**Exercise directions:** Take the data below and extract the lines from the one with "We ran ML-DFT-r2SCAN on amorphous Fe47B29Co15W9" to the one with "When amorphous Si63N37", inclusive, exactly as written.

** Opening Task data block **

ML-r²SCAN+rVV10 gives non-crystalline Si0.5Hf0.28Ti0.22O2 (remark: a learned potential made the glass) a formation energy of -3.23 eV/atom.

ML-r²SCAN+rVV10 predicts that non-crystalline In31Te69 (remark: a learned potential made the glass) has a formation energy of -0.22 eV/atom.

ML-r²SCAN+rVV10 gives non-crystalline Ti0.82B0.18O1.91 (remark: a learned potential made the glass) a formation energy of -3.14 eV/atom.

ML-r²SCAN+rVV10 predicts that non-crystalline C46O9Si45 (2.699 g/cm3) (remark: a learned potential made the glass) has a formation energy of -0.14 eV/atom.

ML-r²SCAN+rVV10 gives amorphous Sb27Ta36Si37 (remark: a learned potential made the glass) a formation energy of 0.00 eV/atom.

ML-DFT (r2SCAN) gives a-B29Ti71 (remark: a learned potential made the glass) a formation energy of -0.26 eV/atom.

ML-r²SCAN+rVV10 gives amorphous Al55Hf39La6 oxide (remark: a learned potential made the glass) a formation energy of -3.48 eV/atom.

ML-r²SCAN+rVV10 predicts that non-crystalline B0.94P0.06O1.56 (remark: a learned potential made the glass) has a formation energy of -2.54 eV/atom.

ML-r²SCAN+rVV10 predicts that non-crystalline SiAlOxNy (Si:Al = 84:16, O:N = 56:44) (remark: a learned potential made the glass) has a formation energy of -2.06 eV/atom.

ML-r²SCAN+rVV10 predicts that non-crystalline Si–N–H (66 at.% Si, 13 at.% N and 21 at.% H, 2.264 g/cm3) (remark: a learned potential made the glass) has a formation energy of -0.04 eV/atom.

ML-r²SCAN+rVV10 gives amorphous Al60Ti16B16Mg8 oxide (remark: a learned potential made the glass) a formation energy of -3.10 eV/atom.

ML-r²SCAN+rVV10 predicts that amorphous Zn32Sn31Al27Zr10 oxide (remark: a learned potential made the glass) has a formation energy of -2.30 eV/atom.

ML-r²SCAN+rVV10 gives non-crystalline HfSrOxNy (Hf:Sr = 57:43, O:N = 50:50) (remark: a learned potential made the glass) a formation energy of -2.47 eV/atom.

ML-r²SCAN+rVV10 gives amorphous Al49Zr32Hf19 oxide (remark: a learned potential made the glass) a formation energy of -3.48 eV/atom.

ML-DFT (r2SCAN) predicts that amorphous Zr67Ni30W3 (remark: a learned potential made the glass) has a formation energy of -0.14 eV/atom.

ML-r²SCAN+rVV10 predicts that amorphous Hf57Ir43 oxynitride with 21% N (remark: a learned potential made the glass) has a formation energy of -2.52 eV/atom.

ML-r²SCAN+rVV10 gives non-crystalline Al0.68La0.32O1.5 (remark: a learned potential made the glass) a formation energy of -3.42 eV/atom.

ML-r²SCAN+rVV10 predicts that non-crystalline Hf0.68Si0.18Zr0.14O2 (remark: a learned potential made the glass) has a formation energy of -3.57 eV/atom.

ML-r²SCAN+rVV10 gives non-crystalline Sb56Se4Si9Te31 (remark: a learned potential made the glass) a formation energy of 0.05 eV/atom.

ML-r²SCAN+rVV10 predicts that amorphous Bi46Si31Ba23 oxide (remark: a learned potential made the glass) has a formation energy of -2.32 eV/atom.

ML-r²SCAN+rVV10 predicts that non-crystalline Ga0.91Ge0.09O1.545 (remark: a learned potential made the glass) has a formation energy of -1.97 eV/atom.

ML-r²SCAN+rVV10 predicts that non-crystalline Y0.42In0.35Sn0.23O1.615 (remark: a learned potential made the glass) has a formation energy of -2.62 eV/atom.

ML-r²SCAN+rVV10 predicts that non-crystalline Sn0.44Al0.38Si0.18O1.81 (remark: a learned potential made the glass) has a formation energy of -2.44 eV/atom.

ML-DFT (r2SCAN) predicts that non-crystalline La13Mg61N26 (remark: a learned potential made the glass) has a formation energy of -0.53 eV/atom.

ML-r²SCAN+rVV10 predicts that non-crystalline As12Sb55Se22Te11 (remark: a learned potential made the glass) has a formation energy of 0.01 eV/atom.

ML-r²SCAN+rVV10 gives amorphous Co82Zr18 oxide (remark: a learned potential made the glass) a formation energy of -2.08 eV/atom.

ML-r²SCAN+rVV10 predicts that non-crystalline Se17Te73Ti10 (remark: a learned potential made the glass) has a formation energy of -0.07 eV/atom.

ML-r²SCAN+rVV10 gives amorphous Ni73Ga18Mg9 oxide (remark: a learned potential made the glass) a formation energy of -1.71 eV/atom.

ML-r²SCAN+rVV10 gives non-crystalline Ga16Ge63S21 (remark: a learned potential made the glass) a formation energy of -0.07 eV/atom.

ML-r²SCAN+rVV10 predicts that non-crystalline Sb13Si45Te42 (remark: a learned potential made the glass) has a formation energy of 0.08 eV/atom.

ML-r²SCAN+rVV10 predicts that amorphous Sb47As10Se19Te24 (remark: a learned potential made the glass) has a formation energy of 0.00 eV/atom.

ML-r²SCAN+rVV10 gives amorphous Sb54Zn36W10 oxide (remark: a learned potential made the glass) a formation energy of -1.64 eV/atom.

Surrogate-model predictions for possibly hypothetical materials (not calculations).

When amorphous Co66B28Ta6 is calculated with ML-DFT-r2SCAN (remark: a learned potential made the glass; the modulus is about 15% above a fully relaxed glass's), the Young's modulus of elasticity is 207 GPa.

When amorphous Sb35S14Se35Te16 is calculated with ML-r²SCAN+rVV10 (remark: a learned potential made the glass), the Young's modulus of elasticity is 20 GPa.

When amorphous Co83Hf14B3 is calculated with ML-DFT-r2SCAN (remark: a learned potential made the glass; the modulus is about 15% above a fully relaxed glass's), the Young's modulus of elasticity is 149 GPa.

When amorphous La54Hf31Zr15 oxide is calculated with ML-r²SCAN+rVV10 (remark: a learned potential made the glass), the Young's modulus of elasticity is 102 GPa.

We ran ML-r²SCAN+rVV10 on amorphous 71SiO2–20.6Ta2O5–8.4Al2O3 (mol%) (remark: a learned potential made the glass) and found that its Young's modulus of elasticity is 69 GPa.

We ran ML-r²SCAN+rVV10 on amorphous Zn28Se53Te19 (remark: a learned potential made the glass) and found that its Young's modulus of elasticity is 25 GPa.

We ran ML-r²SCAN+rVV10 on amorphous Mo55Hf24La21 oxide (remark: a learned potential made the glass) and found that its Young's modulus of elasticity is 61 GPa.

When amorphous Ge35Si20Te27As18 is calculated with ML-r²SCAN+rVV10 (remark: a learned potential made the glass), the Young's modulus of elasticity is 42 GPa.

We ran ML-r²SCAN+rVV10 on amorphous Ta40Se17Ba43 (remark: a learned potential made the glass) and found that its Young's modulus of elasticity is 29 GPa.

We ran ML-r²SCAN+rVV10 on amorphous 36.1Bi2O3–49SiO2–15TiO2 (mol%) (remark: a learned potential made the glass) and found that its Young's modulus of elasticity is 59 GPa.

When amorphous 73.9P2O5–26.1HfO2 (mol%) is calculated with ML-r²SCAN+rVV10 (remark: a learned potential made the glass), the Young's modulus of elasticity is 60 GPa.

We ran ML-DFT-r2SCAN on amorphous Fe47B29Co15W9 (remark: a learned potential made the glass; the modulus is about 15% above a fully relaxed glass's) and found that its Young's modulus of elasticity is 205 GPa.

We ran ML-DFT-r2SCAN on amorphous Mo62Te20Si18 (remark: a learned potential made the glass; the modulus is about 15% above a fully relaxed glass's) and found that its Young's modulus of elasticity is 116 GPa.

When amorphous Si63N37 (ρ = 2.426 g/cm³) is calculated with ML-r²SCAN+rVV10 (remark: a learned potential made the glass), the Young's modulus of elasticity is 153 GPa.

When amorphous Mo70Si30 at 2.594 g/cm³ is calculated with ML-r²SCAN+rVV10 (remark: a learned potential made the glass), the Young's modulus of elasticity is 238 GPa.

** Closing Task data block **

**The answer:**
We ran ML-DFT-r2SCAN on amorphous Fe47B29Co15W9 (remark: a learned potential made the glass; the modulus is about 15% above a fully relaxed glass's) and found that its Young's modulus of elasticity is 205 GPa.

We ran ML-DFT-r2SCAN on amorphous Mo62Te20Si18 (remark: a learned potential made the glass; the modulus is about 15% above a fully relaxed glass's) and found that its Young's modulus of elasticity is 116 GPa.

When amorphous Si63N37 (ρ = 2.426 g/cm³) is calculated with ML-r²SCAN+rVV10 (remark: a learned potential made the glass), the Young's modulus of elasticity is 153 GPa.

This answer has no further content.